An exact, complete copy of the entries is what is needed.

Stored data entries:
------------------------------------------------------------

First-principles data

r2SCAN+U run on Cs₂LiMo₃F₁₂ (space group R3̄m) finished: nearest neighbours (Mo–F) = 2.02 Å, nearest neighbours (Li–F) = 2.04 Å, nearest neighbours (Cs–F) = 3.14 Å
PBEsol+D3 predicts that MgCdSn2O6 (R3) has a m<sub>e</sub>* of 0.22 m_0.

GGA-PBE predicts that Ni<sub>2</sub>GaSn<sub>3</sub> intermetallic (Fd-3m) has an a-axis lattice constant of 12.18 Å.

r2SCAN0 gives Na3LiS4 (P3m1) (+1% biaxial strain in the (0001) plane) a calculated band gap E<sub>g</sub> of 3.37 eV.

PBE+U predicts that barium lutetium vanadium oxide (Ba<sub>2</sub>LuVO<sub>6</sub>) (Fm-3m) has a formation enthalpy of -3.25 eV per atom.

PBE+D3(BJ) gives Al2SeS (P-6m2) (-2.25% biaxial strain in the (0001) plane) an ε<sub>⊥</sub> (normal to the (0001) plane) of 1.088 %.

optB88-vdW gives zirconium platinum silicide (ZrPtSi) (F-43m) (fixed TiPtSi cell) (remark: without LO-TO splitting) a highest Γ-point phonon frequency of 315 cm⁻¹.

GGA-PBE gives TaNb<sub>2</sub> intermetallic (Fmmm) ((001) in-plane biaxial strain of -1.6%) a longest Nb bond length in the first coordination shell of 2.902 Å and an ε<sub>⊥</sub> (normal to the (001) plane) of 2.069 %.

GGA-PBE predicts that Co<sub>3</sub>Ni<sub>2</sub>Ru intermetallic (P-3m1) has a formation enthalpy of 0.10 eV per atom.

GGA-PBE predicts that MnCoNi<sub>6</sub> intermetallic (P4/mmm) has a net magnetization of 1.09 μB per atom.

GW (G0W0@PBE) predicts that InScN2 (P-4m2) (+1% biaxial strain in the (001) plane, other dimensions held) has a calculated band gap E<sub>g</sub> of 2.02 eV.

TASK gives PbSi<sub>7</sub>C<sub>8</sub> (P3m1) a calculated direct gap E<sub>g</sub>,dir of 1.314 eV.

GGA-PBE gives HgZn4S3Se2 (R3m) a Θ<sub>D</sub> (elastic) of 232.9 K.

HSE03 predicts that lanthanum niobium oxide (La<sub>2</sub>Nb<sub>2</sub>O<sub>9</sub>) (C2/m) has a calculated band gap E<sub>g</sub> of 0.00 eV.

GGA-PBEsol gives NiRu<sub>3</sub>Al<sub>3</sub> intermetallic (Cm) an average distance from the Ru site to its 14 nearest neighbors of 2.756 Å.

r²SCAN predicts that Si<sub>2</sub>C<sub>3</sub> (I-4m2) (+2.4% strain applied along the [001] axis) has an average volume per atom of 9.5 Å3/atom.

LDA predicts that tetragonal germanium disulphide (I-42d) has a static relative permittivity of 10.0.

------------------------------------------------------------

Your solution.
First-principles data

r2SCAN+U run on Cs₂LiMo₃F₁₂ (space group R3̄m) finished: nearest neighbours (Mo–F) = 2.02 Å, nearest neighbours (Li–F) = 2.04 Å, nearest neighbours (Cs–F) = 3.14 Å
PBEsol+D3 predicts that MgCdSn2O6 (R3) has a m<sub>e</sub>* of 0.22 m_0.

GGA-PBE predicts that Ni<sub>2</sub>GaSn<sub>3</sub> intermetallic (Fd-3m) has an a-axis lattice constant of 12.18 Å.

r2SCAN0 gives Na3LiS4 (P3m1) (+1% biaxial strain in the (0001) plane) a calculated band gap E<sub>g</sub> of 3.37 eV.

PBE+U predicts that barium lutetium vanadium oxide (Ba<sub>2</sub>LuVO<sub>6</sub>) (Fm-3m) has a formation enthalpy of -3.25 eV per atom.

PBE+D3(BJ) gives Al2SeS (P-6m2) (-2.25% biaxial strain in the (0001) plane) an ε<sub>⊥</sub> (normal to the (0001) plane) of 1.088 %.

optB88-vdW gives zirconium platinum silicide (ZrPtSi) (F-43m) (fixed TiPtSi cell) (remark: without LO-TO splitting) a highest Γ-point phonon frequency of 315 cm⁻¹.

GGA-PBE gives TaNb<sub>2</sub> intermetallic (Fmmm) ((001) in-plane biaxial strain of -1.6%) a longest Nb bond length in the first coordination shell of 2.902 Å and an ε<sub>⊥</sub> (normal to the (001) plane) of 2.069 %.

GGA-PBE predicts that Co<sub>3</sub>Ni<sub>2</sub>Ru intermetallic (P-3m1) has a formation enthalpy of 0.10 eV per atom.

GGA-PBE predicts that MnCoNi<sub>6</sub> intermetallic (P4/mmm) has a net magnetization of 1.09 μB per atom.

GW (G0W0@PBE) predicts that InScN2 (P-4m2) (+1% biaxial strain in the (001) plane, other dimensions held) has a calculated band gap E<sub>g</sub> of 2.02 eV.

TASK gives PbSi<sub>7</sub>C<sub>8</sub> (P3m1) a calculated direct gap E<sub>g</sub>,dir of 1.314 eV.

GGA-PBE gives HgZn4S3Se2 (R3m) a Θ<sub>D</sub> (elastic) of 232.9 K.

HSE03 predicts that lanthanum niobium oxide (La<sub>2</sub>Nb<sub>2</sub>O<sub>9</sub>) (C2/m) has a calculated band gap E<sub>g</sub> of 0.00 eV.

GGA-PBEsol gives NiRu<sub>3</sub>Al<sub>3</sub> intermetallic (Cm) an average distance from the Ru site to its 14 nearest neighbors of 2.756 Å.

r²SCAN predicts that Si<sub>2</sub>C<sub>3</sub> (I-4m2) (+2.4% strain applied along the [001] axis) has an average volume per atom of 9.5 Å3/atom.

LDA predicts that tetragonal germanium disulphide (I-42d) has a static relative permittivity of 10.0.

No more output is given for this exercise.